Give back only the lines in the records below from the one with "According to PET-MAD-S" to the one with "According to r²SCAN, the (11-20)", both inclusive, word for word.

[Stored items]

# # #

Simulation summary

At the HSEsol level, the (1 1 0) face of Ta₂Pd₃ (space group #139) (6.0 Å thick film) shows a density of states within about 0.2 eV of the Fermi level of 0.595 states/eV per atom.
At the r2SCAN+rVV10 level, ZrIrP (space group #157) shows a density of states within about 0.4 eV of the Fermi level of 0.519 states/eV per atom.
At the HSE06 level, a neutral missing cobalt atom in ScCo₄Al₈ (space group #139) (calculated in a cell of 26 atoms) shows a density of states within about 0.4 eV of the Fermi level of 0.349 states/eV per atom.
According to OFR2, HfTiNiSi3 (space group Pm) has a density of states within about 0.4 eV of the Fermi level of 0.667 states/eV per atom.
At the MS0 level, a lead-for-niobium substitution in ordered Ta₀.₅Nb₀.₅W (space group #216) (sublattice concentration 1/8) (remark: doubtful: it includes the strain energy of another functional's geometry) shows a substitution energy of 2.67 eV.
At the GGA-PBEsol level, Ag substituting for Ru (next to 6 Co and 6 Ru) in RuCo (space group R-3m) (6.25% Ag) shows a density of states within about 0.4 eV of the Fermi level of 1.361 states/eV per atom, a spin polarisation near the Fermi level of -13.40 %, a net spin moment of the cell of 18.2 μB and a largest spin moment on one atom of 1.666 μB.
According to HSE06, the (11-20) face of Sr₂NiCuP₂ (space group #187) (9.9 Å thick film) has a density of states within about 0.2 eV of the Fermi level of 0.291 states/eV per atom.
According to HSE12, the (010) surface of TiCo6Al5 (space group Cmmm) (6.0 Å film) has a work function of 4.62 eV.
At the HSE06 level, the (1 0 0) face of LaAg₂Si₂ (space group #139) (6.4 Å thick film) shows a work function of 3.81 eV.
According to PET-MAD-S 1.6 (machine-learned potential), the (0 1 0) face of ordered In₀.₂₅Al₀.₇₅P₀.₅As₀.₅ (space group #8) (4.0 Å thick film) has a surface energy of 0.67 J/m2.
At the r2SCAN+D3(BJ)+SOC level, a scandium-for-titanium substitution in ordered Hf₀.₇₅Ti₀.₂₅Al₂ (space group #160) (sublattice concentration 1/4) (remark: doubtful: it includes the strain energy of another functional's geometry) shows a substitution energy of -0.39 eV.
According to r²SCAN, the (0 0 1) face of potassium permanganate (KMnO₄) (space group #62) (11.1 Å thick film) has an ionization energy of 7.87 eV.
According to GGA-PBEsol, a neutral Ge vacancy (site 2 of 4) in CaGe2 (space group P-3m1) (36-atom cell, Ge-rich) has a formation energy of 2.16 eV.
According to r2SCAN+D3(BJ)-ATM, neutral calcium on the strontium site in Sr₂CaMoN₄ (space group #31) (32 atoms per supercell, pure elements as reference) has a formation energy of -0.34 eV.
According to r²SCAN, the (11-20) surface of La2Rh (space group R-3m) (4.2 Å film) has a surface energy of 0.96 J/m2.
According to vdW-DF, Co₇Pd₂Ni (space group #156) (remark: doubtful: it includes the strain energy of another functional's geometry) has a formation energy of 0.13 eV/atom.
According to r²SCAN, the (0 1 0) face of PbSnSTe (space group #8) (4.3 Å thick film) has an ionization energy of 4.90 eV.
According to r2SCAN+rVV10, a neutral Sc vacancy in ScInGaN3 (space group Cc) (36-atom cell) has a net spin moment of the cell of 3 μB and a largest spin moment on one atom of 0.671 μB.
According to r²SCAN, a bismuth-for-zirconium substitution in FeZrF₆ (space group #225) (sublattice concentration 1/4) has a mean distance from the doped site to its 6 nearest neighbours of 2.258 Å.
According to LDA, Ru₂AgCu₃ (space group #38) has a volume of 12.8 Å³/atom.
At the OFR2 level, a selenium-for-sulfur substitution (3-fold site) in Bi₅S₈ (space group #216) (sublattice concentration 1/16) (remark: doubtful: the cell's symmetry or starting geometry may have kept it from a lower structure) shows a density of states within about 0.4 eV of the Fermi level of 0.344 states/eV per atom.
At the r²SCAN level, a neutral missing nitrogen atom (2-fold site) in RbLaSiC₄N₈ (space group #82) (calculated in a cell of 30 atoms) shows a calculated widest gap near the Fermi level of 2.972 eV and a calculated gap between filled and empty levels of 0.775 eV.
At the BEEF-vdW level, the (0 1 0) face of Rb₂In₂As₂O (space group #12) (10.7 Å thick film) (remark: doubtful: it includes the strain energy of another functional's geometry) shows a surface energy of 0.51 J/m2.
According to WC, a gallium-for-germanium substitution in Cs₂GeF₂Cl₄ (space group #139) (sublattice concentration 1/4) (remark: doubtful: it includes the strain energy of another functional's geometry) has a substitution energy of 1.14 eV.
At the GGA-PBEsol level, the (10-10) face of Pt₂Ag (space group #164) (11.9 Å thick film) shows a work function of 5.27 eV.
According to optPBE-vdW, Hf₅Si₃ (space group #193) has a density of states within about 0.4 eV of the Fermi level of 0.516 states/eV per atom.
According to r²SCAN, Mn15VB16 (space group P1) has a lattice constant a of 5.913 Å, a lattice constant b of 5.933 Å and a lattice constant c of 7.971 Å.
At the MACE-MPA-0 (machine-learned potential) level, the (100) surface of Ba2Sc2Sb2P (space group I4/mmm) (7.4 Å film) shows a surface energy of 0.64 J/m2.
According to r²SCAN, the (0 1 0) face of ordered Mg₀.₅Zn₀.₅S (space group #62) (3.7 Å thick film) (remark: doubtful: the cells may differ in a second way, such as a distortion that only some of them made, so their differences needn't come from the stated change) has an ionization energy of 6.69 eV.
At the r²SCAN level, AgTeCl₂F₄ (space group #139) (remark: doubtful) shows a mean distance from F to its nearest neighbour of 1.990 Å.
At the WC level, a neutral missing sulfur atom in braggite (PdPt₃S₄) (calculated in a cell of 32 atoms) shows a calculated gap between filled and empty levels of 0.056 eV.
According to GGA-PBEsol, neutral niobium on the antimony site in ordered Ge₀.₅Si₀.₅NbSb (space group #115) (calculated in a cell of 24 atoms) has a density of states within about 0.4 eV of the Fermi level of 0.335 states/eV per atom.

# # #

▸ Final answer:
According to PET-MAD-S 1.6 (machine-learned potential), the (0 1 0) face of ordered In₀.₂₅Al₀.₇₅P₀.₅As₀.₅ (space group #8) (4.0 Å thick film) has a surface energy of 0.67 J/m2.
At the r2SCAN+D3(BJ)+SOC level, a scandium-for-titanium substitution in ordered Hf₀.₇₅Ti₀.₂₅Al₂ (space group #160) (sublattice concentration 1/4) (remark: doubtful: it includes the strain energy of another functional's geometry) shows a substitution energy of -0.39 eV.
According to r²SCAN, the (0 0 1) face of potassium permanganate (KMnO₄) (space group #62) (11.1 Å thick film) has an ionization energy of 7.87 eV.
According to GGA-PBEsol, a neutral Ge vacancy (site 2 of 4) in CaGe2 (space group P-3m1) (36-atom cell, Ge-rich) has a formation energy of 2.16 eV.
According to r2SCAN+D3(BJ)-ATM, neutral calcium on the strontium site in Sr₂CaMoN₄ (space group #31) (32 atoms per supercell, pure elements as reference) has a formation energy of -0.34 eV.
According to r²SCAN, the (11-20) surface of La2Rh (space group R-3m) (4.2 Å film) has a surface energy of 0.96 J/m2.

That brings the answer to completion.